ABOUT THIS TASK | Which lines of the listing hold the string "mean"? Copy those lines.

-- Opening Marker --

Simulation summary

Q: What does PBEsol give for a freestanding sheet of TiSSe (remark: doubtful)?
A: The EA is 5.8 eV.

Q: What does PET-OMat-S (machine-learned potential) give for YSc4N5 (I4/mmm) (remark: without LO-TO splitting)?
A: The highest phonon wavenumber at q = 0 (without LO–TO splitting) is 622 cm^-1.

Task: estimate the MS2 result for a freestanding sheet of TaS2.
Answer: WF 5.2 eV

Q: What does GFN1-xTB (tight binding) give for Mo3ReS8 (Imm2) (+1% biaxial strain in the (001) plane) (remark: doubtful: it relaxed to a cell whose proportions differ from the given one's by over 8%)?
A: The volume per atom is 18 A^3/atom.

Q: What does LDA give for rhombohedral ZnZrI6 (R3, no. 146) (+4.5% shear strain between [11-20] and [1-100]) (remark: doubtful)?
A: The electron effective mass is 0.55 mₑ.

Q: What does PBE give for monoclinic Ti5Cr2N7 (C2/m, no. 12) (C2/m order with 33% unlike pairs)?
A: The density of electronic states g(E) within roughly 0.4 eV on either side of the Fermi level is 0.418 states/eV per atom, the spin polarization near the Fermi level is -2.40 % and the maximum atom-resolved spin moment is 2.472 μB.

Task: estimate the PET-MAD-S 1.6 (machine-learned potential) result for trigonal PbSiGe2 (P3m1, no. 156) (remark: without LO-TO splitting).
Answer: highest phonon wavenumber at q = 0 (without LO–TO splitting) 362 cm^-1

Q: What does PBEsol give for tetragonal LiCaMg2 (P4/mmm, no. 123) (+3.6% biaxial strain in the (001) plane, other dimensions held)?
A: The density of electronic states g(E) within roughly 0.2 eV on either side of the Fermi level is 0.581 states/eV per atom and the mean in-plane normal stress in the tension-positive convention is 1.814 GPa.

Task: estimate the PBE result for orthorhombic Cu2FeSnS4 (Fmm2, no. 42) (+3% biaxial strain in the (001) plane).
Answer: calculated bandgap 0.0 eV
In experiments on unstrained Cu2FeSnS4 (I-42m), the band gap is 1.3 eV.

Task: estimate the r2SCAN+SOC result for orthorhombic W3Ta3PtAg (Pmmm, no. 47).
Answer: density of electronic states g(E) within roughly 0.2 eV on either side of the Fermi level 0.745 states/eV per atom

Task: estimate the PBE result for tetragonal Ir2NiSi6 (I4/mmm, no. 139).
Answer: calculated bandgap 0.0 eV

Q: What does LDA give for rhombohedral TiCrC2 (R-3m, no. 166) (+1.6% biaxial strain in the (11-20) plane)?
A: The density of electronic states g(E) within roughly 0.2 eV on either side of the Fermi level is 0.490 states/eV per atom and the Fermi-surface average of vF is 2.780 10⁵ m/s.

Q: What does MACE-MPA-0 (machine-learned potential) give for Hg3STe2 (I-4m2)?
A: The C44 is 20.59 GPa, the Poisson's ratio νH in the Hill approximation is 0.331, the longitudinal sound speed in the polycrystalline material is 2.812 km/s, the aggregate shear-wave velocity VS is 1.414 km/s and the Debye temperature (elastic) is 146.3 K.

Task: estimate the LDA result for orthorhombic B4P2AsSb (Pmm2, no. 25) (+1% uniaxial strain along [001]).
Answer: volume per atom 13 A^3/atom

Task: estimate the PBE result for cubic SnSi3Ge4 (P-43m, no. 215) (-1% biaxial strain in the (001) plane).
Answer: energy difference ΔE with respect to the unstrained lattice 1.894 meV atom⁻¹ and mean in-plane normal stress in the tension-positive convention -1.285 GPa

Q: What does MACE-MPA-0+D3(BJ) (machine-learned potential) give for ScAlO3 (P63/mmc)?
A: The C44 is 143.0 GPa, the Poisson's ratio νH in the Hill approximation is 0.276, the longitudinal sound speed in the polycrystalline material is 9.411 km/s, the aggregate shear-wave velocity VS is 5.235 km/s and the Debye temperature (elastic) is 795.3 K.
When ScAlO3 (Pnma) is measured, the longitudinal speed of sound is 9.25 km/s (polycrystal, bulk density 4.15 g/cm3). When ScAlO3 (perovskite, Pnma) is measured, the transverse speed of sound is 5.72 km/s (isotropic aggregate).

-- Closing Marker --

YOUR SOLUTION |
A: The density of electronic states g(E) within roughly 0.2 eV on either side of the Fermi level is 0.581 states/eV per atom and the mean in-plane normal stress in the tension-positive convention is 1.814 GPa.
Answer: energy difference ΔE with respect to the unstrained lattice 1.894 meV atom⁻¹ and mean in-plane normal stress in the tension-positive convention -1.285 GPa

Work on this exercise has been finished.